### PROBLEM TO SOLVE
Pick every line out of the entries below that holds the string "rhombohedral", and report them.
DATA TO PROCESS: Begin
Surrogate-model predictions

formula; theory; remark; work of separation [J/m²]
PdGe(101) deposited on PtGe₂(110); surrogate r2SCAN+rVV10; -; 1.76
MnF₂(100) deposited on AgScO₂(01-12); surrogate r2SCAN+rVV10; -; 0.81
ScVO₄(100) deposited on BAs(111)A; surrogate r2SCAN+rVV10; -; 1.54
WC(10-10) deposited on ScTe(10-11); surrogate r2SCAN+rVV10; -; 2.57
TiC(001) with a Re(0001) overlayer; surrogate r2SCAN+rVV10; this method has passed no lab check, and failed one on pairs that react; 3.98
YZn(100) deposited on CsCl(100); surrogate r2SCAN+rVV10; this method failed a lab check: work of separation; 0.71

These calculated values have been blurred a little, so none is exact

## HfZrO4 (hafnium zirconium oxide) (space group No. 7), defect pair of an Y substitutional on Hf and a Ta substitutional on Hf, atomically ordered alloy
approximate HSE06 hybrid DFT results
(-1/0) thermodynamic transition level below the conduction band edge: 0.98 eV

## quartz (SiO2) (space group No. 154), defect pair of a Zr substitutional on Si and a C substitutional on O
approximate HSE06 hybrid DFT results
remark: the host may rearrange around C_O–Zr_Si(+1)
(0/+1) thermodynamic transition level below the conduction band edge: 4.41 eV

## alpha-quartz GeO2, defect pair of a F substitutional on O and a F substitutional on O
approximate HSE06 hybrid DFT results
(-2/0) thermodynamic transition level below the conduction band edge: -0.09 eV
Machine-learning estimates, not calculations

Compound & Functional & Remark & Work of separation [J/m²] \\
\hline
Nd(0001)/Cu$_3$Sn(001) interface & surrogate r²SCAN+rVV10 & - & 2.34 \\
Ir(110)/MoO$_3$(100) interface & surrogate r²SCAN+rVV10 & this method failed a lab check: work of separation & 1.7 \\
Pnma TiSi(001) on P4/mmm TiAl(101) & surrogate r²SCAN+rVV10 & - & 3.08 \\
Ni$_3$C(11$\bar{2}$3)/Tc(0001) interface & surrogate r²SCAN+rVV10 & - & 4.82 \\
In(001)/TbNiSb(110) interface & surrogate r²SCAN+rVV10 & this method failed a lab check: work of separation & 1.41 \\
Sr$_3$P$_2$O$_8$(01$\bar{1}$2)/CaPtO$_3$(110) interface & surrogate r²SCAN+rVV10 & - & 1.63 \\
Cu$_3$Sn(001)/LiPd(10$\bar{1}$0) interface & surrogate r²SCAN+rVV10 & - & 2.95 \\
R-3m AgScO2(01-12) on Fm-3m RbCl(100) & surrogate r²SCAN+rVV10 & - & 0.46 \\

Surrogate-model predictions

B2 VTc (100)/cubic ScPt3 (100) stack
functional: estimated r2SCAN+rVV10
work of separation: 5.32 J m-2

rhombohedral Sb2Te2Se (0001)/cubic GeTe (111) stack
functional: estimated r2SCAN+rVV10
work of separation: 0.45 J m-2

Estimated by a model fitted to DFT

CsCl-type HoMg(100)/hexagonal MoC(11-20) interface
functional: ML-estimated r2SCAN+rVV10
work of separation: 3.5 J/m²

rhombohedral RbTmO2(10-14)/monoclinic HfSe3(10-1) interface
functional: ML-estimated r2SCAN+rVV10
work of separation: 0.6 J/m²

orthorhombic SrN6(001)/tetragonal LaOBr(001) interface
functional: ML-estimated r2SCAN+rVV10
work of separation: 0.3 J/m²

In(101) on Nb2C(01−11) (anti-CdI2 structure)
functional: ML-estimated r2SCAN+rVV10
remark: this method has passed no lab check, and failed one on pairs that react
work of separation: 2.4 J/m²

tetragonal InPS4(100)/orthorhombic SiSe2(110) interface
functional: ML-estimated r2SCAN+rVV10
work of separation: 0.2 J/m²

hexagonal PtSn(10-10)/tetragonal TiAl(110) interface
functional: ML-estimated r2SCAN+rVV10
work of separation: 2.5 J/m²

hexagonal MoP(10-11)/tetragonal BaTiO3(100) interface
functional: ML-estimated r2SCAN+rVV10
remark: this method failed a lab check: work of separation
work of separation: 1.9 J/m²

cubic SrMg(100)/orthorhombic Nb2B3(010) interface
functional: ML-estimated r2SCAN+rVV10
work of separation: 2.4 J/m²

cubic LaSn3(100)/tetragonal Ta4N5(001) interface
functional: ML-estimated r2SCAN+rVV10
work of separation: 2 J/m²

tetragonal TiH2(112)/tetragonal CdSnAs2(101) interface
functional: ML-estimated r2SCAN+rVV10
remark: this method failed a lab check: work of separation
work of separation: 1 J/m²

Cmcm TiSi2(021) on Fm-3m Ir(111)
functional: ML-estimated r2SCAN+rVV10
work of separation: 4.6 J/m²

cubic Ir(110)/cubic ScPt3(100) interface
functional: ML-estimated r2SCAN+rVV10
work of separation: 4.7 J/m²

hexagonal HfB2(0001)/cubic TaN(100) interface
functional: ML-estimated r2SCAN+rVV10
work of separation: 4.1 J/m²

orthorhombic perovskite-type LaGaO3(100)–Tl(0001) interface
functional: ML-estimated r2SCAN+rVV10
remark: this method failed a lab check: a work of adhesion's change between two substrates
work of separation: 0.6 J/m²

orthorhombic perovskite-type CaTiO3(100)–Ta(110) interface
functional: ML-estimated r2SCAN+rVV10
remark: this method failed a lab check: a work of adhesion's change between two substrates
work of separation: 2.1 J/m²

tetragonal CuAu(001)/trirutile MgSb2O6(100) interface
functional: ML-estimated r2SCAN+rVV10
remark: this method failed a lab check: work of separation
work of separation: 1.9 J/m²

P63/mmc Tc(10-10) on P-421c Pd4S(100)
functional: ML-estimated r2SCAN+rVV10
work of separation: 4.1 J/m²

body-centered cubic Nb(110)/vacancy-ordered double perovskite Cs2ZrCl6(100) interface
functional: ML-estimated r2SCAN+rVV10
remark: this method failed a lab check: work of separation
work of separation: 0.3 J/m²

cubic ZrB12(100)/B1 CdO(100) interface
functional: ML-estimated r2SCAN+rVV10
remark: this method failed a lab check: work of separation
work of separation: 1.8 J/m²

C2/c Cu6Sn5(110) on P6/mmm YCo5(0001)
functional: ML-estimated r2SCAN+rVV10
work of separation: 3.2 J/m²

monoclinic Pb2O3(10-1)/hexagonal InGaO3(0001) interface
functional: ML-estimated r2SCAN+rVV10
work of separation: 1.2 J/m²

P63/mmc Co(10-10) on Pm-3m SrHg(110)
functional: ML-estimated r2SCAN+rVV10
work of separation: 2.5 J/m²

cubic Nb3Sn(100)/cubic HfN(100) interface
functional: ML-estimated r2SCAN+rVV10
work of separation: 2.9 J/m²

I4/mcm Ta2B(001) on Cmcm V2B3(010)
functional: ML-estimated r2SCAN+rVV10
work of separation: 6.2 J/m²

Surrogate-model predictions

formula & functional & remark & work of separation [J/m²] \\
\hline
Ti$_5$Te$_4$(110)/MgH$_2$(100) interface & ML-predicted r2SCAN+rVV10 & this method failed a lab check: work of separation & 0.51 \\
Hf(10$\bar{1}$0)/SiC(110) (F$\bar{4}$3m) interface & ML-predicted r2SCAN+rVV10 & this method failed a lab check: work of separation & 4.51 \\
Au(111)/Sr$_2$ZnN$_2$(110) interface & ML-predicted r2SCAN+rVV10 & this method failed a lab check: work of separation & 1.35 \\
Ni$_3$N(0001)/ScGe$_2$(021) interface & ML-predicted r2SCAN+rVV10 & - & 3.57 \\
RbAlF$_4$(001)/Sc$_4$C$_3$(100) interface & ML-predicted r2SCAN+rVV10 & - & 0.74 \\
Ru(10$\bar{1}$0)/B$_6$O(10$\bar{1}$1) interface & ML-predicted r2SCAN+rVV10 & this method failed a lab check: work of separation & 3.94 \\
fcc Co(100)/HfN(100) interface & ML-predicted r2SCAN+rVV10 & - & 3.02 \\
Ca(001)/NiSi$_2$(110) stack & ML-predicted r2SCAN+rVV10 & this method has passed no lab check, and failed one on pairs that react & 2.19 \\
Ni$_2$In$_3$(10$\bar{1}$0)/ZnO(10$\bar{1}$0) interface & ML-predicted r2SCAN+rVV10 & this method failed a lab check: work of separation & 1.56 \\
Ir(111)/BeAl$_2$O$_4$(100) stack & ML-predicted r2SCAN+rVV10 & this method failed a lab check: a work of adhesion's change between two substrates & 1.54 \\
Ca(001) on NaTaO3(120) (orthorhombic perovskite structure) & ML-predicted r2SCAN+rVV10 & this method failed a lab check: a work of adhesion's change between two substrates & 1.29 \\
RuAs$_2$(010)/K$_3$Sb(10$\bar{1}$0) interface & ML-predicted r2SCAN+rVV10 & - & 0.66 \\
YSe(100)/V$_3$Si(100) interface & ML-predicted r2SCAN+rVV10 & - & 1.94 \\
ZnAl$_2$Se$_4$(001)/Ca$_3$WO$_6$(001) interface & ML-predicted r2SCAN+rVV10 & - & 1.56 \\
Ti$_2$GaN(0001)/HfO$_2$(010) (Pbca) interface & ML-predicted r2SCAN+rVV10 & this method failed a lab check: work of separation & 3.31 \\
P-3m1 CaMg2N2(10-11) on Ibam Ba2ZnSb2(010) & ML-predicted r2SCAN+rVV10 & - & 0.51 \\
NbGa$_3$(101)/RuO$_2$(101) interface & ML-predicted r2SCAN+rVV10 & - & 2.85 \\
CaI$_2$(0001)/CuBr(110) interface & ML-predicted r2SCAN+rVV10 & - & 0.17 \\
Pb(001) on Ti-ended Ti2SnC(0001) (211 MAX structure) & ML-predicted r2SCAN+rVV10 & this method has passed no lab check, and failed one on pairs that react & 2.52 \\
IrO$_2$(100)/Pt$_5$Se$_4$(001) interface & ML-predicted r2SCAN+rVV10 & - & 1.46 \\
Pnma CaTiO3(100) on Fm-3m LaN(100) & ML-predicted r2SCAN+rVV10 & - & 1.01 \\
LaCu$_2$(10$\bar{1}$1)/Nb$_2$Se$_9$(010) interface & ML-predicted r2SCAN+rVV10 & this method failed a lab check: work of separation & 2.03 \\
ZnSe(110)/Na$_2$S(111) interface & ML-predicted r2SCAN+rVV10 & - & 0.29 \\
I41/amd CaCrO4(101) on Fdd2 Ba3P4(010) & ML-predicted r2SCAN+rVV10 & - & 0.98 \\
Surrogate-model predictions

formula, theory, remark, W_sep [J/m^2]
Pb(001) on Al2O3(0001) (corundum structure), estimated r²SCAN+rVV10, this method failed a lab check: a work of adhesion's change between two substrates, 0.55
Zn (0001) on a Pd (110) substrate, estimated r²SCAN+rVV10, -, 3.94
DATA TO PROCESS: End
### RESPONSE TO THIS TASK
rhombohedral Sb2Te2Se (0001)/cubic GeTe (111) stack
rhombohedral RbTmO2(10-14)/monoclinic HfSe3(10-1) interface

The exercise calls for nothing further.